- What to work on: Exact reproduction of the following data is required.

- Recorded data:

According to PBEsol, BaPdAgGa [R3m] has a Debye temperature from elastic wave velocities of 192.8 K.

According to MACE-MPA-0 (machine-learned potential), rhombohedral germanium monotelluride (+1% uniaxial strain along [1-100], other dimensions held) (remark: without LO-TO splitting) has a highest-frequency Γ mode without LO–TO splitting of 141 1/cm. When unstrained GeTe (rhombohedral, R3m) is measured, the highest zone-centre phonon is 140 cm⁻¹ (A1 mode, Raman).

Computed values

At the BLYP level, 2D layered perovskite cesium antimony iodide shows a calculated minimum direct energy gap of 1.84 eV.
Experiment gives MgSiO3 (enstatite, Pbca) a band gap of 8.8 eV (300 K, normal-incidence specular reflectance). At the r²SCAN0 level, akimotoite (MgSiO3) [R-3] shows a calculated minimum direct energy gap of 9.86 eV.
In the lab, Rb3Sb2Br9 (P-3m1) shows an optical gap of 2.48 eV. According to mTASK, Rb3Sb2Br9 [P-3m1] (on the r2SCAN+rVV10 structure) has a calculated minimum direct energy gap of 2.62 eV.
According to r²SCAN, BaSi2O5 [Pnma] has a calculated minimum direct energy gap of 5.67 eV.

- Answer box:
According to PBEsol, BaPdAgGa [R3m] has a Debye temperature from elastic wave velocities of 192.8 K.

According to MACE-MPA-0 (machine-learned potential), rhombohedral germanium monotelluride (+1% uniaxial strain along [1-100], other dimensions held) (remark: without LO-TO splitting) has a highest-frequency Γ mode without LO–TO splitting of 141 1/cm. When unstrained GeTe (rhombohedral, R3m) is measured, the highest zone-centre phonon is 140 cm⁻¹ (A1 mode, Raman).

Computed values

At the BLYP level, 2D layered perovskite cesium antimony iodide shows a calculated minimum direct energy gap of 1.84 eV.
Experiment gives MgSiO3 (enstatite, Pbca) a band gap of 8.8 eV (300 K, normal-incidence specular reflectance). At the r²SCAN0 level, akimotoite (MgSiO3) [R-3] shows a calculated minimum direct energy gap of 9.86 eV.
In the lab, Rb3Sb2Br9 (P-3m1) shows an optical gap of 2.48 eV. According to mTASK, Rb3Sb2Br9 [P-3m1] (on the r2SCAN+rVV10 structure) has a calculated minimum direct energy gap of 2.62 eV.
According to r²SCAN, BaSi2O5 [Pnma] has a calculated minimum direct energy gap of 5.67 eV.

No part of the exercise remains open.